WHAT THE TASK ASKS> Every line below between the line holding "O 4.099 2.688 18.514" and the line holding "O 3.504 3.223 10.884", inclusive, should be repeated exactly, and all other lines omitted.
_____
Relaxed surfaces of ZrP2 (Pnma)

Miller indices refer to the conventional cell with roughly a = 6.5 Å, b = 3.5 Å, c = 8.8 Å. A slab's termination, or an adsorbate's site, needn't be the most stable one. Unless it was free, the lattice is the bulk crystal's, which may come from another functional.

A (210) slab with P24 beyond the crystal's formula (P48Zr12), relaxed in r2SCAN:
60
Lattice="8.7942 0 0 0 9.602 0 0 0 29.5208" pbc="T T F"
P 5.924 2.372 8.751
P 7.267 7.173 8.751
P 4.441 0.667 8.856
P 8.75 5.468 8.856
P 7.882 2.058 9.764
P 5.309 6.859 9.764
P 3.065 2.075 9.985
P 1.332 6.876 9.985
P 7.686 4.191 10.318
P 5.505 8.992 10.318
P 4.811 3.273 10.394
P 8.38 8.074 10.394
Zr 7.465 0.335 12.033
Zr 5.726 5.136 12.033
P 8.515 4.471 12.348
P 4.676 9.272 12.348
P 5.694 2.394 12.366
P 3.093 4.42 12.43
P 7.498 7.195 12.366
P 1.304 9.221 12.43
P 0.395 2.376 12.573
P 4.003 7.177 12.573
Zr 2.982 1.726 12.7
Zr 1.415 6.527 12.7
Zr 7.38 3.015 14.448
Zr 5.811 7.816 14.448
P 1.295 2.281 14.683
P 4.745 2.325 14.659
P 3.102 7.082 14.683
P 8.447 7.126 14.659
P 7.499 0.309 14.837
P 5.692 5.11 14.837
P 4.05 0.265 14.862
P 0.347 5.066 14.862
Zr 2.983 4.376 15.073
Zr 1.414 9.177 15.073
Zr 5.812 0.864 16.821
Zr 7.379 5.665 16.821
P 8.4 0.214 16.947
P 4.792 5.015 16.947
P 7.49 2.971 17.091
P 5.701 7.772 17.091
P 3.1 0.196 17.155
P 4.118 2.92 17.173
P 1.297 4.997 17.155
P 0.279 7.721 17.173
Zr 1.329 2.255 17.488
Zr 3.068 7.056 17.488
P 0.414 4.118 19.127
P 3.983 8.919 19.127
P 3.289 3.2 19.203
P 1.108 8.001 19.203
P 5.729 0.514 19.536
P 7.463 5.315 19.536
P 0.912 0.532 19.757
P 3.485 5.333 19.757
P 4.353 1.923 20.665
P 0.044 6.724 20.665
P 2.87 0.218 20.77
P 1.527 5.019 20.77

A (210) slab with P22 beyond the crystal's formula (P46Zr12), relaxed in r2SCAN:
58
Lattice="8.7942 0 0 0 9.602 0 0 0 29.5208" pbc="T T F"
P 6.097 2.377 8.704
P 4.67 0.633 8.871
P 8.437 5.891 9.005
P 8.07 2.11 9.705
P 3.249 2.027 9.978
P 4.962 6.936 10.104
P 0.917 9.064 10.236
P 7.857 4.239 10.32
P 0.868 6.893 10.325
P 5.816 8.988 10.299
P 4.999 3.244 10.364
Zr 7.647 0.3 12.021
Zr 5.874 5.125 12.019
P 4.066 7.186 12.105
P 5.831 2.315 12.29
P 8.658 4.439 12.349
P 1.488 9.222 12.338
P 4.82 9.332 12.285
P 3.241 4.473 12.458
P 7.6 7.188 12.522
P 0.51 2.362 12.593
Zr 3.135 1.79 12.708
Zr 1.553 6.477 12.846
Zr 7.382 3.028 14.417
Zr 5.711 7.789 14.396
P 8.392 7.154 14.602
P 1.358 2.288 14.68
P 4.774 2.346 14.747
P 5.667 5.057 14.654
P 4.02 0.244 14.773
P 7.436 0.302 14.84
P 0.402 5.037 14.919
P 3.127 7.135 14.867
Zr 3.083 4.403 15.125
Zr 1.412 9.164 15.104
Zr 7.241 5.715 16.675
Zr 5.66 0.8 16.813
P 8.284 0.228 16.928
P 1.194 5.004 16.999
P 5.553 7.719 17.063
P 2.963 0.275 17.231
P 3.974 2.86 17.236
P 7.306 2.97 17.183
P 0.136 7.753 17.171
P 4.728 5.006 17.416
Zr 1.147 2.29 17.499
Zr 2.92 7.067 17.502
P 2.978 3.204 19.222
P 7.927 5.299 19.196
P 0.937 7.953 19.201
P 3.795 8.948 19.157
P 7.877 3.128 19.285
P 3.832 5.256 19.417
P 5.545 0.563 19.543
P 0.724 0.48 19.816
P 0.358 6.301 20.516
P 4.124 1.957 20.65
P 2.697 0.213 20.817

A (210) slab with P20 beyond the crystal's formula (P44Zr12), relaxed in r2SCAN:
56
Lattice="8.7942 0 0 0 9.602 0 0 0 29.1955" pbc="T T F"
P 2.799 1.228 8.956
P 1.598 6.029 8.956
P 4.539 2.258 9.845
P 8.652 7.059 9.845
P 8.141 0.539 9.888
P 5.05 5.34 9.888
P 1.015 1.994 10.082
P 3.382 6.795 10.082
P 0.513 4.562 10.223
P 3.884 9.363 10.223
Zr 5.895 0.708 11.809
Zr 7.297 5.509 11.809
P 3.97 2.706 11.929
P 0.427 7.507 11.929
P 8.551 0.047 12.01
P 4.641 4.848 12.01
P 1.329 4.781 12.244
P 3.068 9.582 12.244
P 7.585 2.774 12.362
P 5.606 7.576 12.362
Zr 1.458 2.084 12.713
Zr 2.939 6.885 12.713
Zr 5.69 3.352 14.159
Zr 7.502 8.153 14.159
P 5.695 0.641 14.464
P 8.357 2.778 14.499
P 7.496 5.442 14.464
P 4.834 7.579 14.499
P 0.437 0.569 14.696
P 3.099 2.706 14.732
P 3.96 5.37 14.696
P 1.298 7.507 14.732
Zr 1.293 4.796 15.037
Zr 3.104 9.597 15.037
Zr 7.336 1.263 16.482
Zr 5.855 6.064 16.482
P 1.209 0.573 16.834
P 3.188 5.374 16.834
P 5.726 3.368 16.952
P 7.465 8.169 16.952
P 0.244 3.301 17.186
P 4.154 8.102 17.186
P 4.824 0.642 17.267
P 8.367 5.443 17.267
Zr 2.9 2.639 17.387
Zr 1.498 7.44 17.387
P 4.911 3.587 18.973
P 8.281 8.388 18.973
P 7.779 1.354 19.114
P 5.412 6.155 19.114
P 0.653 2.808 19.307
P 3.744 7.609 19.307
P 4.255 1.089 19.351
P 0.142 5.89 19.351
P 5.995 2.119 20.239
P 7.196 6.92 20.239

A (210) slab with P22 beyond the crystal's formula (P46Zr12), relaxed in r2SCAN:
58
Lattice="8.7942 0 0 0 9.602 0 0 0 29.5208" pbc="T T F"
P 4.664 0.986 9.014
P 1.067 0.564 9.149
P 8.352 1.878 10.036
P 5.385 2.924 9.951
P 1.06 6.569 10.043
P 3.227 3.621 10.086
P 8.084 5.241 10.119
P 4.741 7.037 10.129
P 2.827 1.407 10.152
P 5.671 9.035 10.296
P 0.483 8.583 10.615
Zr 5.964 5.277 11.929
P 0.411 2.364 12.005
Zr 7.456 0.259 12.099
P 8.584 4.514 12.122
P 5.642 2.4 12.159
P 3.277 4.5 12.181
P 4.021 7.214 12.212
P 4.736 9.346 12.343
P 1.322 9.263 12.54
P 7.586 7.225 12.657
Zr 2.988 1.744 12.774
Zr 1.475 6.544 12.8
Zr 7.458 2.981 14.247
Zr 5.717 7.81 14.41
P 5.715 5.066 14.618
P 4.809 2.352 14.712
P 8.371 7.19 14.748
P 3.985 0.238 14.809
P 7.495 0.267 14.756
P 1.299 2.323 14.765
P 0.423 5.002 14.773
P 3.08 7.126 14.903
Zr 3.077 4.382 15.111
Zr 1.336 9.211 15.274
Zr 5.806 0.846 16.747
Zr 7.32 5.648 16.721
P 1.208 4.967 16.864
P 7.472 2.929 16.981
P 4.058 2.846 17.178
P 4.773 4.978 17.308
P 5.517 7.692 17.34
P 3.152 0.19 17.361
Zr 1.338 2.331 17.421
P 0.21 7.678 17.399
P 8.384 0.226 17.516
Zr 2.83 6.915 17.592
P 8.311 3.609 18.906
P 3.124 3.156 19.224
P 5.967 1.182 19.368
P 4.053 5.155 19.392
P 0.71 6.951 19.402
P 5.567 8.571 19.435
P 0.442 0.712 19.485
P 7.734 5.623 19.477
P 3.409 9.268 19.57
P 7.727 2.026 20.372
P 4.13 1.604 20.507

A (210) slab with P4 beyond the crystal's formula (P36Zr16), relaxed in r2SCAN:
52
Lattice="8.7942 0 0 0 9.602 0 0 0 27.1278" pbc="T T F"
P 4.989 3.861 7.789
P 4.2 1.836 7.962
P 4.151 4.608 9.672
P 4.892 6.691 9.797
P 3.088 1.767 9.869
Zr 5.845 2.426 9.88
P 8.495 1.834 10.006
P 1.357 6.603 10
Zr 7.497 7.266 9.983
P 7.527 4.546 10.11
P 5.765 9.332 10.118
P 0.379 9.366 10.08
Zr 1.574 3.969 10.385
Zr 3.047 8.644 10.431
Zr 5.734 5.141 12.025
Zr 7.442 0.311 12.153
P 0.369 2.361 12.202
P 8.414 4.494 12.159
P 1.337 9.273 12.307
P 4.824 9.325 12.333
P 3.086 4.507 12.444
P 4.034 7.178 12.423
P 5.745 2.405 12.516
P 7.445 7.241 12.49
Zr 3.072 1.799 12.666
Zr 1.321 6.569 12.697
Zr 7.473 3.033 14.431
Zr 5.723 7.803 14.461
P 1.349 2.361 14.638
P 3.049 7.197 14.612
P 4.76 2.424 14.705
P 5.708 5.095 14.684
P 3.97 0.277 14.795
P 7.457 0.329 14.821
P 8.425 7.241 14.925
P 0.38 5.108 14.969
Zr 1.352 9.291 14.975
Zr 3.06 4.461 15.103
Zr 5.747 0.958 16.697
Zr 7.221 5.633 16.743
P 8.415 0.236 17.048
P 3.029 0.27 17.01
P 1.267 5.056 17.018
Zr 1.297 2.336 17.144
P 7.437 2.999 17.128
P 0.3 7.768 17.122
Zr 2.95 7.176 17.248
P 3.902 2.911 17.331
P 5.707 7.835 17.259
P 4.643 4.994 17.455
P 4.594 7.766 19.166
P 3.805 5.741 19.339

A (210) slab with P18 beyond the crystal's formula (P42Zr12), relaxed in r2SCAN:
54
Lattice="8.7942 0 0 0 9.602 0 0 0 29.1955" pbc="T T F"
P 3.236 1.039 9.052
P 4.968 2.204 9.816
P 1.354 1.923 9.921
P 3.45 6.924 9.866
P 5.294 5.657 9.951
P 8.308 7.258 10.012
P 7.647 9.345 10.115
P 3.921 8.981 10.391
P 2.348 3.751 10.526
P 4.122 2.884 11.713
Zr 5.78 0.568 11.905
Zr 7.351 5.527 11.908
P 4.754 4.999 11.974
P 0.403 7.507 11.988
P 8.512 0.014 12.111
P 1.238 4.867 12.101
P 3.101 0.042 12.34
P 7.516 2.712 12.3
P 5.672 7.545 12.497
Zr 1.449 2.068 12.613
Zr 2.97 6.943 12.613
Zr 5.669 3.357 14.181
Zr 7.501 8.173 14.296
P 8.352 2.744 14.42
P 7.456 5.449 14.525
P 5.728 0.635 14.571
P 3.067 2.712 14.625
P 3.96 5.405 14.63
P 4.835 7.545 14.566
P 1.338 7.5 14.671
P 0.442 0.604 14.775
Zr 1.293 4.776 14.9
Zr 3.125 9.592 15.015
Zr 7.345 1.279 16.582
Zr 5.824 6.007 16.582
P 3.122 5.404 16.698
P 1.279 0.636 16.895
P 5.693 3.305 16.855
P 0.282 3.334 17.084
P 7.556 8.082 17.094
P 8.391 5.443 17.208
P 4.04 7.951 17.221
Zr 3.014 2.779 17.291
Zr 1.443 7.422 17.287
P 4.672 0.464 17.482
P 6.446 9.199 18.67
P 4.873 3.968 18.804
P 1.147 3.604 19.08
_____
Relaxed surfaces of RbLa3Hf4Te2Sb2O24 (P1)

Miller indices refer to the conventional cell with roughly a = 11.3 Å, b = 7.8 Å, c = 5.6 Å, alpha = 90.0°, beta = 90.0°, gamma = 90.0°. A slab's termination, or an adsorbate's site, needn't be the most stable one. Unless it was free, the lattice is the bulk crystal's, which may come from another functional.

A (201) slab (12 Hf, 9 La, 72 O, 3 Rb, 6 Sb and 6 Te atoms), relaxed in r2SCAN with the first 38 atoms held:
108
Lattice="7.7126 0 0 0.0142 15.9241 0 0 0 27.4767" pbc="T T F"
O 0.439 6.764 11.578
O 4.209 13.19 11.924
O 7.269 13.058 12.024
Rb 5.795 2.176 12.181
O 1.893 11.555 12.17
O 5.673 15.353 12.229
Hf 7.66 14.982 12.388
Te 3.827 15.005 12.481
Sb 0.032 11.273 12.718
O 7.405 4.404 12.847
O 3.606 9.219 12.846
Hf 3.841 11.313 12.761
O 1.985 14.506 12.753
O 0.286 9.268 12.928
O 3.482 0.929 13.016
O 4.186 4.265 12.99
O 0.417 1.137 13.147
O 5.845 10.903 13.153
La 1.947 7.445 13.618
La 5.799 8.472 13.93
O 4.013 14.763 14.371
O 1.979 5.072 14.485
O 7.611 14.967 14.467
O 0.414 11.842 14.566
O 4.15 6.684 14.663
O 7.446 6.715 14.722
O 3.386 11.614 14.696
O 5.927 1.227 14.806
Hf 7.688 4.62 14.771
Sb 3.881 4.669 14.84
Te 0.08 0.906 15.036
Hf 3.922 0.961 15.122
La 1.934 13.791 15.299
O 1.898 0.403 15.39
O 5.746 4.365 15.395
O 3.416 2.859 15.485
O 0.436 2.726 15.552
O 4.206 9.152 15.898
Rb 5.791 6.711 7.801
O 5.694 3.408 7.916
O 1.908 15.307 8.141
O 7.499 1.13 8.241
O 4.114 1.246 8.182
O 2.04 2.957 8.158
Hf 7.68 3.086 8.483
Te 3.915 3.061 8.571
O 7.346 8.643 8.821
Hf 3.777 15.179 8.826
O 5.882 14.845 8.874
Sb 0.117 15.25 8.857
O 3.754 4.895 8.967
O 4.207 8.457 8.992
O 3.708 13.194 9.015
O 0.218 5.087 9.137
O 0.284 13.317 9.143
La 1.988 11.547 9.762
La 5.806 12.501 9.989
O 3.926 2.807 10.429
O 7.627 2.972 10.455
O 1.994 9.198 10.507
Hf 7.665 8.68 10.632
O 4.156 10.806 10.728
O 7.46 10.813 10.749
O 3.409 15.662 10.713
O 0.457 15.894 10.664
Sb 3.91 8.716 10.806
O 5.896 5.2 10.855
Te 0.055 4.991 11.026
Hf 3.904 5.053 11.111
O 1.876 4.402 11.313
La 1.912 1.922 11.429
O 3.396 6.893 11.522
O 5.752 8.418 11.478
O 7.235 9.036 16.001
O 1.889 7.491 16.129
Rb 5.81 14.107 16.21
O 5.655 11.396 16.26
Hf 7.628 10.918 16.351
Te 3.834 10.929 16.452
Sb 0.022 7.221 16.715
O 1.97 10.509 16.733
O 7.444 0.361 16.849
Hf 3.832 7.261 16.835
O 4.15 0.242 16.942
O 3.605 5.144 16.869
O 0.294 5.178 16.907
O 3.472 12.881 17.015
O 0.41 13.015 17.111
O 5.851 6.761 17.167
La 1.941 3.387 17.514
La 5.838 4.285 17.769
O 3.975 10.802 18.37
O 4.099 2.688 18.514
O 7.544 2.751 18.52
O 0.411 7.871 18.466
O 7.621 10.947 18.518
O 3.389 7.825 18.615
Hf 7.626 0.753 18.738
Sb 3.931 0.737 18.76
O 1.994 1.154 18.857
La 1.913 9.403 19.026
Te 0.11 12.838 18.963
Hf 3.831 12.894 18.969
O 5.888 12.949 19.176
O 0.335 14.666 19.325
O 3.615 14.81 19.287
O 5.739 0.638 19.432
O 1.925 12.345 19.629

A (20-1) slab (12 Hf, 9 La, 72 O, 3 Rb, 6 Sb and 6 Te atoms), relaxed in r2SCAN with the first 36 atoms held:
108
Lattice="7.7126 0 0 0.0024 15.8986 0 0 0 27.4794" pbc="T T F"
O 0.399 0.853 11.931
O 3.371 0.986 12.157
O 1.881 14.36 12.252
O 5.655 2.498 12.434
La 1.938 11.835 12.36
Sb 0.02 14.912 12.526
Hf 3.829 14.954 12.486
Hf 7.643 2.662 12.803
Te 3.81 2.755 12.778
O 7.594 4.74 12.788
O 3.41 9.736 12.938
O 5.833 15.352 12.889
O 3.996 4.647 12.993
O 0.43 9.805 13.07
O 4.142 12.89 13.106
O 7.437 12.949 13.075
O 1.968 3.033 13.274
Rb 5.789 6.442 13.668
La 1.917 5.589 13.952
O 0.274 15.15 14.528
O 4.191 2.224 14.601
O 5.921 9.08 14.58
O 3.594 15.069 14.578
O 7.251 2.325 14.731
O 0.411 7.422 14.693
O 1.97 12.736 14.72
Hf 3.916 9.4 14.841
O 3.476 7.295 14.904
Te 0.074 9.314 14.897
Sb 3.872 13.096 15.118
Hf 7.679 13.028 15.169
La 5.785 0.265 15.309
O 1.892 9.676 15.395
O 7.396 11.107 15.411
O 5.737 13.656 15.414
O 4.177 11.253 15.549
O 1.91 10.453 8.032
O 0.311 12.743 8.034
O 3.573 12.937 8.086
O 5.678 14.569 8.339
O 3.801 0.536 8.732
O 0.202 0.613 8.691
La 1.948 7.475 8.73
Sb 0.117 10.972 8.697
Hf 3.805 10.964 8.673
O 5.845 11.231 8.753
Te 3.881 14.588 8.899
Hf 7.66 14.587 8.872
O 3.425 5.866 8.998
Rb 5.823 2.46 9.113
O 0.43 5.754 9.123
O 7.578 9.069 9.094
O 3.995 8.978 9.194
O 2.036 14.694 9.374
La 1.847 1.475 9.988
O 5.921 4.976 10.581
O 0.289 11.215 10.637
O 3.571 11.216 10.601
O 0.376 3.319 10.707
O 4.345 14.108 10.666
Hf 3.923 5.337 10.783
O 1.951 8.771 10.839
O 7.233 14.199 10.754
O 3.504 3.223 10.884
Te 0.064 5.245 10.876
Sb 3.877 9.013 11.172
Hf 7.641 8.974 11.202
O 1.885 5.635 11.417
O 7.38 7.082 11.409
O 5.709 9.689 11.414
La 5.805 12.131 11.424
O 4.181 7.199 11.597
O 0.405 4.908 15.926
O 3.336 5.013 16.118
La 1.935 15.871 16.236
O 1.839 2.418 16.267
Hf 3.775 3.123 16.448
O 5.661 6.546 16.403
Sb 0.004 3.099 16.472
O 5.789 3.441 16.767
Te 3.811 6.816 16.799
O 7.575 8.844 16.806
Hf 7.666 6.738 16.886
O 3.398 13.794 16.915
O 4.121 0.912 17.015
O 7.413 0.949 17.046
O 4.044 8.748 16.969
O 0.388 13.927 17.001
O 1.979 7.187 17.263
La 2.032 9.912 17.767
_____
ANSWER TO THIS TASK>
O 4.099 2.688 18.514
O 7.544 2.751 18.52
O 0.411 7.871 18.466
O 7.621 10.947 18.518
O 3.389 7.825 18.615
Hf 7.626 0.753 18.738
Sb 3.931 0.737 18.76
O 1.994 1.154 18.857
La 1.913 9.403 19.026
Te 0.11 12.838 18.963
Hf 3.831 12.894 18.969
O 5.888 12.949 19.176
O 0.335 14.666 19.325
O 3.615 14.81 19.287
O 5.739 0.638 19.432
O 1.925 12.345 19.629

A (20-1) slab (12 Hf, 9 La, 72 O, 3 Rb, 6 Sb and 6 Te atoms), relaxed in r2SCAN with the first 36 atoms held:
108
Lattice="7.7126 0 0 0.0024 15.8986 0 0 0 27.4794" pbc="T T F"
O 0.399 0.853 11.931
O 3.371 0.986 12.157
O 1.881 14.36 12.252
O 5.655 2.498 12.434
La 1.938 11.835 12.36
Sb 0.02 14.912 12.526
Hf 3.829 14.954 12.486
Hf 7.643 2.662 12.803
Te 3.81 2.755 12.778
O 7.594 4.74 12.788
O 3.41 9.736 12.938
O 5.833 15.352 12.889
O 3.996 4.647 12.993
O 0.43 9.805 13.07
O 4.142 12.89 13.106
O 7.437 12.949 13.075
O 1.968 3.033 13.274
Rb 5.789 6.442 13.668
La 1.917 5.589 13.952
O 0.274 15.15 14.528
O 4.191 2.224 14.601
O 5.921 9.08 14.58
O 3.594 15.069 14.578
O 7.251 2.325 14.731
O 0.411 7.422 14.693
O 1.97 12.736 14.72
Hf 3.916 9.4 14.841
O 3.476 7.295 14.904
Te 0.074 9.314 14.897
Sb 3.872 13.096 15.118
Hf 7.679 13.028 15.169
La 5.785 0.265 15.309
O 1.892 9.676 15.395
O 7.396 11.107 15.411
O 5.737 13.656 15.414
O 4.177 11.253 15.549
O 1.91 10.453 8.032
O 0.311 12.743 8.034
O 3.573 12.937 8.086
O 5.678 14.569 8.339
O 3.801 0.536 8.732
O 0.202 0.613 8.691
La 1.948 7.475 8.73
Sb 0.117 10.972 8.697
Hf 3.805 10.964 8.673
O 5.845 11.231 8.753
Te 3.881 14.588 8.899
Hf 7.66 14.587 8.872
O 3.425 5.866 8.998
Rb 5.823 2.46 9.113
O 0.43 5.754 9.123
O 7.578 9.069 9.094
O 3.995 8.978 9.194
O 2.036 14.694 9.374
La 1.847 1.475 9.988
O 5.921 4.976 10.581
O 0.289 11.215 10.637
O 3.571 11.216 10.601
O 0.376 3.319 10.707
O 4.345 14.108 10.666
Hf 3.923 5.337 10.783
O 1.951 8.771 10.839
O 7.233 14.199 10.754
O 3.504 3.223 10.884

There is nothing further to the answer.